▶ _Instructions for the task_
The answer must consist of every line from the entries below that contains the word "reaction".

▶ _Data provided_

second transition state in the aqueous cleavage of the Ge-N bond of Ge(OH)3-NHGe(OH)3 (a cluster model of the oxidised surface of a nitride of Ge) by H2O2 (keeping its O-O bond), 3 further explicit waters, etchant at 1 mol/L, associative path; at this point: H transfer; ωB97M-V/SMD//B3LYP-D4; Ge(central)–N(leaving) Wiberg index: 0.63; IAO-derived charge of the germanium center: 1.67 e; leaving N atom charge (IAO): -1.00 e
GeSi<sub>3</sub> (P-4m2, #115), cadmium-for-silicon substitution (Cd<sub>Si</sub>), ordered alloy, Wyckoff 2g, site coordination 2 Si + 2 Ge, d<sub>avg</sub> = 2.38 Å, all Δμ = 0 vs. the pure elements; r2SCAN with HSE06 band edges (remark: not checked against measurements); defect formation energy with E<sub>F</sub> halfway between the VBM and CBM: 2.30 eV; equilibrium charge state for a mid-gap Fermi level: -1 e
clean W(100), one impact of a neutral 8 eV He atom, normally incident, aimed 0.70 Å from a top-layer W atom and 1.64 Å from one 1.5 Å deep, substrate temperature 0 K, depths relative to the highest substrate atom, negative above it; r2SCAN molecular dynamics (remark: one trajectory, not a mean); potential energy gained by the system at time 19.8 fs: 1.11 eV; potential energy gained by the system at time 23.5 fs: 0.90 eV; potential energy gained by the system at time 30.5 fs: 0.40 eV; potential energy gained by the system at time 37.4 fs: 0.30 eV; potential energy gained by the system at time 40.8 fs: 0.26 eV; potential energy gained by the system at time 47.6 fs: 0.22 eV
SiO<sub>2</sub>(101) surface (α-cristobalite) bearing 4.9 OH/nm² as single silanols, reaction O-SiMe3* + NH3 → O-H* + SiMe3(NH2) (inhibitor's displacement; following O-H* + SiMe3(NMe2) → O-SiMe3* + HNMe2; the grafted Si is bonded to one O of the surface), cell cross-section 1.63 nm² parallel to the surface; RPBE//r2SCAN+rVV10 (remark: not checked against measurements; a higher saddle may lie on the way); E<sub>a</sub> from the adsorbed state: 1.88 eV; relative energy of the transition state (zero = separated reactants): 1.55 eV; reverse barrier from the adsorbed products: 1.13 eV; overall energy barrier including desorption (largest rise from any state to a later one): 1.88 eV
gas-phase reaction MoOCl4 + B(OH)(OSiH3)2 → MoO(OB(OSiH3)2)Cl3 + HCl, second reactant: a molecular model of boron's hydroxyl; surface modeled: silica; r2SCAN-D4//ωB97X-D3(BJ) (remark: not checked against measurements); Δ<sub>r</sub>H(298 K): -5.9 kJ mol⁻¹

▶ _Your response_
SiO<sub>2</sub>(101) surface (α-cristobalite) bearing 4.9 OH/nm² as single silanols, reaction O-SiMe3* + NH3 → O-H* + SiMe3(NH2) (inhibitor's displacement; following O-H* + SiMe3(NMe2) → O-SiMe3* + HNMe2; the grafted Si is bonded to one O of the surface), cell cross-section 1.63 nm² parallel to the surface; RPBE//r2SCAN+rVV10 (remark: not checked against measurements; a higher saddle may lie on the way); E<sub>a</sub> from the adsorbed state: 1.88 eV; relative energy of the transition state (zero = separated reactants): 1.55 eV; reverse barrier from the adsorbed products: 1.13 eV; overall energy barrier including desorption (largest rise from any state to a later one): 1.88 eV
gas-phase reaction MoOCl4 + B(OH)(OSiH3)2 → MoO(OB(OSiH3)2)Cl3 + HCl, second reactant: a molecular model of boron's hydroxyl; surface modeled: silica; r2SCAN-D4//ωB97X-D3(BJ) (remark: not checked against measurements); Δ<sub>r</sub>H(298 K): -5.9 kJ mol⁻¹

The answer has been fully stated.